**Required work:**
Among the lines below, list those containing the string "replacing".

* * * * *

Task: estimate the r2SCAN meta-GGA result for the (100) surface of NiTe2 (space group Pa-3) (ending in Te over Ni).
Answer: shift of the outer Te atoms toward the vacuum, relative to the slab midplane 0.01 Å

Q: What does r2SCAN meta-GGA give for B9 Cs4 S9 (1 0 0) (space group P-1, #2) (top layer Cs3S, then S, from the bulk band edges)?
A: The valence band maximum below the vacuum level is 4.6 eV.

Task: estimate the r²SCAN+rVV10 with HSE06 band edges result for a Sc self-interstitial (Sc_i) in P1 S1 Sc1 Se3 (space group P-1, #2).
Answer: ZPL energy for electron capture by the +2 charge state 1.22 eV, reorganisation energy λ for electron capture by a centre of charge +2 0.29 eV, mean phonon energy of the q → q − 1 electron-capture transition with q = +2 19 meV, lower limit of the Huang-Rhys parameter for electron capture at q = +2 15.4, classical ΔE_b for nonradiative electron capture at charge +2 0.76 eV and E_em (radiative e⁻ capture, initial charge +2) 0.94 eV

Q: What does HSE06 hybrid DFT give for N replacing Se (N_Se) in Ba5 S1 Se4 (space group Immm, #71) (4j, frac. coords. 0.5 0 0.1)?
A: The (+/0) level relative to the valence band maximum is 0.87 eV, the (+/0) level's depth below the conduction band minimum is 1.96 eV, the (0/−) level relative to the valence band maximum is 1.87 eV and the (0/−) level's depth below the conduction band minimum is 0.97 eV.

Q: What does r²SCAN with HSE06 band edges give for Si replacing As (Si_As) in As2 Ca1 Ga2 (space group R-3m, #166) (in the growth limit that most favours this defect)?
A: The energy of defect formation with the Fermi level at the gap centre is -0.13 eV.

Q: What does r2SCAN meta-GGA give for F1 N1 Sr2 (space group Fd-3m, #227)?
A: The nearest-neighbour Sr–N distance is 2.57 Å and the nearest-neighbour Sr–F distance is 2.76 Å.

Task: estimate the r2SCAN meta-GGA result for Co1 H5 Zr2 (0 0 1) (space group P4/ncc, #130) (top layer 4 Zr, then 4 H and Co and, on the other side, top layer 4 H, then Co).
Answer: mean specific surface energy 2.00 J/m^2 and directionally averaged mean tensile surface stress f 1.0 N/m

Task: estimate the DD-RSH-CAM result for a P vacancy (V_P) in Mg1 P2 Si1 (space group Pna2_1, #33) (site at 0.1 0.15 0.4, multiplicity 4, Wyckoff letter a) (remark: further charges may be stable).
Answer: (3+/2+) level relative to the valence band maximum 0.55 eV, (3+/2+) level's depth below the conduction band minimum 2.17 eV, (2+/+) level relative to the valence band maximum 0.66 eV, (2+/+) level's depth below the conduction band minimum 2.07 eV, (+/0) level relative to the valence band maximum 1.26 eV and (+/0) level's depth below the conduction band minimum 1.47 eV

Q: What does r²SCAN+rVV10 with HSE06 band edges give for Mn replacing W (Mn_W) in 2H-WSe2 (in the growth limit that most favours this defect)?
A: The ΔE_f(q = +1) with the Fermi energy at the VBM is 1.38 eV, the ΔE_f(q = 0) with the Fermi energy at the VBM is 1.58 eV, the ΔE_f(q = -1) with the Fermi energy at the VBM is 2.49 eV, the ΔE_f(q = -2) with the Fermi energy at the VBM is 3.88 eV and the ΔE_f(q = -3) with the Fermi energy at the VBM is 5.71 eV.

Task: estimate the DD-RSH-CAM result for a Ta-on-Y antisite defect (Ta_Y) in M'-type YTaO4.
Answer: (2+/+) level relative to the valence band maximum 4.50 eV, (2+/+) level's depth below the conduction band minimum 2.43 eV, (+/0) level relative to the valence band maximum 5.45 eV, (+/0) level's depth below the conduction band minimum 1.48 eV, (0/−) level relative to the valence band maximum 5.88 eV and (0/−) level's depth below the conduction band minimum 1.05 eV

Task: estimate the r2SCAN meta-GGA result for the (010) surface of monoclinic AlNbO4 (space group C2/m) (ending in AlNbO4 over AlNbO4).
Answer: position of filled surface states above the valence band edge 0.47 eV, unoccupied surface-state depth (E_c − E_ss) 0.13 eV and direction-averaged surface stress (tensile positive) 1.6 N/m

Task: estimate the r2SCAN meta-GGA result for O9 P2 Ti2 (1 0 1) (space group P-1, #2) (top layer O, then O, P, 2 O, OP and 2 O).
Answer: surface energy 0.6 J/m^2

wurtzite beryllium sulfide, biaxially strained by -1.5% in the (11-20) plane
functional: DFT (LDA)
energy difference ΔE with respect to the unstrained lattice: 4.803 meV per atom
mean in-plane normal stress in the tension-positive convention: -3.550 GPa

ordered InP0.5As0.5 (space group R3m), biaxially strained by +1% in the (0001) plane
functional: PET-OMat-S (machine-learned potential)
energy difference ΔE with respect to the unstrained lattice: 1.906 meV per atom
mean in-plane normal stress in the tension-positive convention: 1.095 GPa

AgCuCdSiTe4 (space group I-4), +2% biaxial strain in the (110) plane
functional: DFT-PBEsol
energy difference ΔE with respect to the unstrained lattice: 5.989 meV per atom
mean in-plane normal stress in the tension-positive convention: 1.651 GPa

KTe (space group Pbam), -2.4% biaxial strain in the (001) plane, other dimensions held
functional: PET-MAD-S 1.6 (machine-learned potential)
energy difference ΔE with respect to the unstrained lattice: 5.284 meV per atom
mean in-plane normal stress in the tension-positive convention: -1.047 GPa

Ba2HfO6Zr (space group P4/mmm), biaxially strained by -0.8% in the (001) plane
functional: DFT-PBEsol
energy difference ΔE with respect to the unstrained lattice: 2.372 meV per atom
mean in-plane normal stress in the tension-positive convention: -3.125 GPa

MoSSe (space group Cm), biaxially strained by +1.5% in the (100) plane
functional: CHGNet 0.3.0+D3(BJ) (machine-learned potential)
energy difference ΔE with respect to the unstrained lattice: 6.203 meV per atom
mean in-plane normal stress in the tension-positive convention: 3.367 GPa

PbBiO2F (space group P21/m), -0.75% uniaxial strain along [001]
functional: SevenNet-l3i5 (machine-learned potential)
energy difference ΔE with respect to the unstrained lattice: 0.131 meV per atom
uniaxial stress σ (positive in tension): -0.299 GPa

CaMg5Se6 (space group C2/m), biaxially strained by -0.5% in the (100) plane
functional: DFT-PBEsol
energy difference ΔE with respect to the unstrained lattice: 0.419 meV per atom
mean in-plane normal stress in the tension-positive convention: -0.641 GPa

In7N2P4As (space group R3m), -0.75% uniaxial strain along [11-20]
functional: r²SCAN+D4
energy difference ΔE with respect to the unstrained lattice: 0.318 meV per atom
uniaxial stress σ (positive in tension): -0.642 GPa

CoTa2 (space group I4/mcm), -3% (001) biaxial strain, out-of-plane dimension fixed
functional: EAM (force field)
energy difference ΔE with respect to the unstrained lattice: 37.50 meV per atom
mean in-plane normal stress in the tension-positive convention: -13.50 GPa

GeSn6C (space group P3m1), +2.4% biaxial strain in the (0001) plane
functional: GFN1-xTB (tight binding)
energy difference ΔE with respect to the unstrained lattice: 7.998 meV per atom
mean in-plane normal stress in the tension-positive convention: 2.088 GPa

AlN3Y2 (space group Immm), biaxially strained by +1.6% in the (010) plane
functional: r²SCAN+D3(BJ)-ATM
energy difference ΔE with respect to the unstrained lattice: 7.591 meV per atom
mean in-plane normal stress in the tension-positive convention: 5.722 GPa

MgNiTh2N4 (space group Pmm2), +1.5% shear strain between [001] and [100]
functional: DFT-HSE06
energy difference ΔE with respect to the unstrained lattice: 0.191 meV per atom
shearing stress: 0.271 GPa

tristrontium aluminate (space group I4/mmm), biaxially strained by +1.6% in the (001) plane
functional: DFT-r2SCAN
energy difference ΔE with respect to the unstrained lattice: 6.100 meV per atom
mean in-plane normal stress in the tension-positive convention: 4.816 GPa

RbMgH2F (space group P4/mmm), +2.25% uniaxial strain along [110]
functional: r²SCAN+D4+SOC
energy difference ΔE with respect to the unstrained lattice: 1.799 meV per atom
uniaxial stress σ (positive in tension): 1.854 GPa

CoSb2-type iridium pernitride, -0.75% [100] uniaxial strain
functional: DFT-PBEsol
energy difference ΔE with respect to the unstrained lattice: 1.202 meV per atom
uniaxial stress σ (positive in tension): -5.674 GPa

* * * * *

**Exercise answer:**
Q: What does HSE06 hybrid DFT give for N replacing Se (N_Se) in Ba5 S1 Se4 (space group Immm, #71) (4j, frac. coords. 0.5 0 0.1)?
Q: What does r²SCAN with HSE06 band edges give for Si replacing As (Si_As) in As2 Ca1 Ga2 (space group R-3m, #166) (in the growth limit that most favours this defect)?
Q: What does r²SCAN+rVV10 with HSE06 band edges give for Mn replacing W (Mn_W) in 2H-WSe2 (in the growth limit that most favours this defect)?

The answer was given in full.